Task statement
In the entries below, count every line with the string "polarized". State the count and nothing else.

Stored data entries
Calculated properties

Crystal & Space group & System & Functional & Remark & Surface formation energy [J m⁻²] \\
\hline
Na2 Pd1 S2 & Cmc2$_{1}$, #36 & (001) surface plane & r²SCAN & - & 0.3 \\
Fe11 Rh5 & P4/mmm, #123 & (201) surface plane & r²SCAN & - & 2.5 \\
Nd1 Ni2 Sn2 & P4/nmm, #129 & (104) surface plane, non-spin-polarized & r²SCAN & - & 1.2 \\
trirutile MgTa$_{2}$O$_{6}$ & - & (110) surface plane & r2SCAN+rVV10 & - & 1.3 \\
B3 Nb1 Ti1 & Cmcm, #63 & (010) surface plane & r²SCAN & - & 3.4 \\
Pr1 Pt2 Si1 & Pnma, #62 & (011) surface plane & r²SCAN & - & 1.1 \\
chalcopyrite CdGeAs$_{2}$ & - & (100) surface plane & r²SCAN & - & 0.7 \\
realgar (As$_{4}$S$_{4}$) & P2$_{1}$/c, #14 & (021) surface plane & r2SCAN+rVV10 & - & 0.2 \\
Mn1 O22 Pb18 Ti1 & I4, #79 & (001) surface plane & r2SCAN+rVV10 & - & 0.2 \\
Bi3InSe6 & R3m & (10-17) surface & r2SCAN+rVV10 & - & 0.5 \\
Ba3 Cu1 Pd2 & Pnma, #62 & (001) surface plane & r2SCAN+rVV10 & - & 0.6 \\
InSb-IV & Cmcm, #63 & (001) surface plane & r2SCAN+rVV10 & - & 0.5 \\
A15 Zr3Sn & Pm-3n & (321) surface & r²SCAN & - & 1.6 \\
Ag4 F48 Nb1 Ta7 & P1, #1 & (100) surface plane & r2SCAN+D4 & - & 0.1 \\
P2 S1 Sn4 & R$\bar{3}$m, #166 & (0001) surface plane & r2SCAN+rVV10 & - & 0.4 \\
β-NaFeO2-type MgSiN$_{2}$ & - & (010) surface plane & r2SCAN+rVV10 & - & 2.4 \\
HfGe & Cmcm & (001) surface & r²SCAN & - & 1.5 \\
Lu2 O6 U1 & P2/c, #13 & (21$\bar{1}$) surface plane & r²SCAN & - & 0.9 \\
La8 Lu1 O24 Sc7 & P$\bar{1}$, #2 & (201) surface plane & r²SCAN & - & 1.2 \\
kesterite Ag$_{2}$ZnSiSe$_{4}$ & - & (001) surface plane & r²SCAN & may be polar & 0.5 \\
Ba1 Bi1 Pt1 & P$\bar{6}$m2, #187 & (0001) surface plane & r2SCAN+rVV10 & - & 0.8 \\
Hf6Cu7Zn16 & Fm-3m & (110) surface & r2SCAN+rVV10 & - & 2.0 \\
Al1 Ti2 Zn2 & P4/m, #83 & (211) surface plane & r²SCAN & - & 1.7 \\
Co2 Si2 U1 & I4/mmm, #139 & (001) surface plane & r²SCAN & - & 2.0 \\
Al1 B1 Cu2 Se4 & I$\bar{4}$, #82 & (103) surface plane & r2SCAN+rVV10 & - & 0.7 \\
P3 Sc4 Te1 & P6$_{3}$/mmc, #194 & (10$\bar{1}$2) surface plane & r²SCAN & - & 1.2 \\
SrPd2Al9 & I41/amd & (100) surface & r²SCAN & - & 0.9 \\
Mn1 Mo1 V4 & P4/mmm, #123 & (111) surface plane & r²SCAN & - & 2.7 \\
Nb1 Tc2 Zr1 & Fm$\bar{3}$m, #225 & (111) surface plane & r²SCAN & - & 2.9 \\
Ga1 O3 Si1 & I4$_{1}$/a, #88 & (112) surface plane & r²SCAN & may be polar & 0.9 \\
B6 V5 & Cmmm, #65 & (131) surface plane & r2SCAN+rVV10 & - & 3.5 \\
N1 Ni3 Zn1 & Pm$\bar{3}$m, #221 & (310) surface plane, non-spin-polarized & r²SCAN & - & 1.8 \\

rev-vdW-DF2 run on SiMe4 adsorbed on Ru(0001), with a quarter layer of O in hcp hollows (2×2), coverage 0.99 per nm², intact (remark: not checked against measurements) finished: energy of adsorption, negative when adsorption is favorable = -0.65 eV
optB88-vdW//rev-vdW-DF2 run on BH₂F adsorbed on the Rh (111) facet (remark: the same calculation in rev-vdW-DF2 missed its lab check; some starts fell apart, so it may be short-lived) finished: Ead (negative = bound) = -0.14 eV, formation energy relative to BH₃(g), HF(g) and H₂(g) = -1.60 eV
r²SCAN+rVV10//rev-vdW-DF2 run on AlH3(N(CH3)3) adsorbed on Al/Ni-terminated NiAl(110) precovered with 12.8 Al per nm², 0.94 nm² cell (remark: the same calculation in rev-vdW-DF2 missed its lab check on clean surfaces) finished: Ead (negative = bound) = -1.23 eV, coverage-induced change in adsorption energy from the clean surface (positive if weaker) = 1.11 eV
r²SCAN+rVV10//rev-vdW-DF2 run on CH₃OH on Ir(111) in the presence of preadsorbed EtCp (1.9 ligands/nm²), 1.61 nm² cell (remark: the same calculation in rev-vdW-DF2 missed its lab check on clean surfaces) finished: Ead (negative = bound) = -0.67 eV
rev-vdW-DF2 run on HBr adsorbed on the W (110) facet (remark: this method missed its lab check) finished: Ead (negative = bound) = -0.45 eV
RPBE-D3//r²SCAN+rVV10 run on atomic F adsorbed on hydroxylated β-Ga2O3(010), with 5.8 terminal OH and 5.8 bridging OH per nm², coverage 0.73 per nm² (remark: not checked against measurements; a bond of the surface opens) finished: energy of adsorption, negative when adsorption is favorable = -2.14 eV, ΔE_ads relative to ½ F₂(g) = -1.16 eV
r²SCAN+rVV10 run on Sn(NMe2)4 adsorbed on α-cristobalite SiO2(101) with 4.9 single silanols per nm², coverage 0.61 per nm², intact (remark: this method missed its lab check) finished: energy of adsorption, negative when adsorption is favorable = -1.36 eV
r²SCAN+rVV10 run on adsorbed CH₃ on clean TiN(100), coverage 0.86 per nm², intact (remark: this method missed its lab check) finished: energy of adsorption, negative when adsorption is favorable = -1.87 eV
r²SCAN+rVV10 run on SiPh(OMe)3 adsorbed on bare β-Mo2N(001), coverage 0.69 per nm², intact (remark: this method missed its lab check; the surface is metastable, as it has a lower form) finished: energy of adsorption, negative when adsorption is favorable = -4.51 eV
r²SCAN+rVV10//rev-vdW-DF2 run on CH₃CH(CH₃)NC(CH₃)NC(CH₃)CH₃ adsorbed on the Cu (111) facet (remark: the same calculation in rev-vdW-DF2 missed its lab check) finished: Ead (negative = bound) = -1.54 eV, formation energy relative to CH₄(g), NH₃(g) and H₂(g) = 7.41 eV
rev-vdW-DF2 run on Al(CH3CH(CH2)CH3)2(EtCp) adsorbed on Al/Ir-terminated IrAl(110) (remark: this method missed its lab check) finished: Ead (negative = bound) = -3.36 eV, formation energy E_f with respect to solid aluminum and gaseous CH₄ and H₂ = 8.68 eV
r²SCAN+rVV10 run on N₂O on H-terminated 4H-SiC(0001), all top-layer Si dangling bonds capped by H, coverage 1.02 per nm², intact (remark: not checked against measurements; at best metastable, as a reacted form is lower in r2SCAN+rVV10) finished: energy of adsorption, negative when adsorption is favorable = -0.13 eV
ωB97M-V//r²SCAN+rVV10 run on adsorbed HCl on β-Si₃N₄(0001) terminated with 6.0 Cl plus 6.0 NH per nm², coverage 0.67 per nm², intact (remark: not checked against measurements) finished: energy of adsorption, negative when adsorption is favorable = -0.16 eV
RPBE-D3//r²SCAN+rVV10 run on SiF₂ bound to hydroxylated α-Al₂O₃(0001), areal density of bridging OH 15.3/nm², coverage 0.73 per nm², intact (remark: not checked against measurements) finished: energy of adsorption, negative when adsorption is favorable = -1.23 eV
optB88-vdW//rev-vdW-DF2 run on CoH(PF₃)₄ adsorbed on the Co (0001) facet (remark: the same calculation in rev-vdW-DF2 missed its lab check) finished: Ead (negative = bound) = -0.78 eV, formation energy (reference phases: Co(s), HF(g), PH₃(g), H₂(g)) = -8.98 eV
optB88-vdW//rev-vdW-DF2 run on SiF₂ adspecies on the Si termination of tetragonal WSi₂(112) (remark: the same calculation in rev-vdW-DF2 missed its lab check) finished: Ead (negative = bound) = -1.83 eV, formation energy relative to HF(g), SiH₄(g) and H₂(g) = -3.02 eV
r²SCAN+rVV10 run on CF4 adsorbed on Si0.5Ge0.5(100)-(2×1), with one H on each dimer atom, coverage 0.82 per nm², intact (remark: not checked against measurements; one random arrangement of the alloy) finished: energy of adsorption, negative when adsorption is favorable = -0.19 eV
optB88-vdW//rev-vdW-DF2 run on SiF₃I on Ni/Si-terminated NiSi(111) (remark: the same calculation in rev-vdW-DF2 missed its lab check) finished: Ead (negative = bound) = -0.48 eV, formation energy relative to HF(g), SiH₄(g), HI(g) and H₂(g) = -5.07 eV
RPBE-D3//r²SCAN+rVV10 run on Si(OEt)4 adsorbed on fluorinated monoclinic ZrO2(-111), with 18.0 F per nm², coverage 0.75 per nm², intact (remark: not checked against measurements; the surface is metastable, as it has a lower form; a bond of the surface opens) finished: energy of adsorption, negative when adsorption is favorable = -2.24 eV
HSE06-D3//r²SCAN+rVV10 run on NH2 adsorbed on Si(110), with one H on each top Si atom, coverage 0.80 per nm², intact (remark: not checked against measurements; at best metastable, as a reacted form is lower in r2SCAN+rVV10; a bond of the surface opens) finished: energy of adsorption, negative when adsorption is favorable = -1.38 eV
r²SCAN+rVV10 run on ZnMe2 adsorbed on bare anatase TiO2(101), coverage 0.86 per nm², intact (remark: not checked against measurements) finished: energy of adsorption, negative when adsorption is favorable = -0.84 eV
r²SCAN+rVV10//rev-vdW-DF2 run on CH₃ adsorbed on θ-CuAl₂(001) with Al termination (remark: the same calculation in rev-vdW-DF2 missed its lab check) finished: Ead (negative = bound) = -2.11 eV, formation energy (reference species: CH₄(g), H₂(g)) = 0.24 eV
RPBE-D3//r²SCAN+rVV10 run on SiH₃Cl on fluorinated m-HfO₂(-111), surface F density 18.3 × 10¹⁴ cm⁻², coverage 0.76 per nm², intact (remark: not checked against measurements; the surface is metastable, as it has a lower form) finished: energy of adsorption, negative when adsorption is favorable = -0.24 eV
ωB97M-V//r²SCAN+rVV10 run on H₂S on an isolated monolayer of WSe₂, coverage 0.66 per nm², intact (remark: not checked against measurements) finished: energy of adsorption, negative when adsorption is favorable = -0.19 eV
optB88-vdW//rev-vdW-DF2 run on Al(CH3CH(CH2)CH3)F2 adsorbed on Al-terminated Al3Ti(110) (remark: the same calculation in rev-vdW-DF2 missed its lab check) finished: Ead (negative = bound) = -2.05 eV, formation energy (reference phases: Al(s), CH₄(g), HF(g), H₂(g)) = -2.46 eV
r²SCAN+rVV10//rev-vdW-DF2 run on H-precovered Mo(110) (5.3 H per nm²) with adsorbed MoO₂Br₂, 1.12 nm² cell (remark: the same calculation in rev-vdW-DF2 missed its lab check on clean surfaces; it may split as it lands) finished: Ead (negative = bound) = -5.95 eV, coverage-induced change in adsorption energy from the clean surface (positive if weaker) = 0.10 eV
r²SCAN+rVV10 run on HfCp2Me2 adsorbed on diamond(100)-(2×1), with one H on each dimer atom, coverage 0.99 per nm², intact (remark: not checked against measurements) finished: energy of adsorption, negative when adsorption is favorable = -0.62 eV
r²SCAN+rVV10 run on HBr on bare CoSi₂(111) terminated by a Si-Co-Si trilayer, coverage 0.91 per nm², intact (remark: not checked against measurements; at best metastable, as a reacted form is lower in r2SCAN+rVV10) finished: energy of adsorption, negative when adsorption is favorable = -0.23 eV
optB88-vdW//rev-vdW-DF2 run on H2O adsorbed on Pt(111) (remark: the same calculation in rev-vdW-DF2 missed its lab check) finished: Ead (negative = bound) = -0.41 eV
RPBE-D3//r²SCAN+rVV10 run on adsorbed HBr on clean MgO(100), coverage 0.71 per nm², intact (remark: not checked against measurements; at best metastable, as a reacted form is lower in r2SCAN+rVV10) finished: energy of adsorption, negative when adsorption is favorable = -0.27 eV
HSE06-D3//r²SCAN+rVV10 run on InMe3 adsorbed on GaN(0001), with OH on three in four of the top Ga atoms and H2O on the rest, coverage 0.95 per nm², intact (remark: not checked against measurements; the slab has an unscreened polarization field; the surface is metastable, as it has a lower form; a bond of the surface opens) finished: energy of adsorption, negative when adsorption is favorable = -0.96 eV
RPBE//rev-vdW-DF2 run on SiBr₃N(CH₃)₂ on Si-terminated TaSi₂(10-12) (remark: the same calculation in rev-vdW-DF2 missed its lab check) finished: Ead (negative = bound) = 0.41 eV, ΔEf (references: CH₄(g), NH₃(g), SiH₄(g), HBr(g), H₂(g)) = 0.34 eV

Exercise answer
2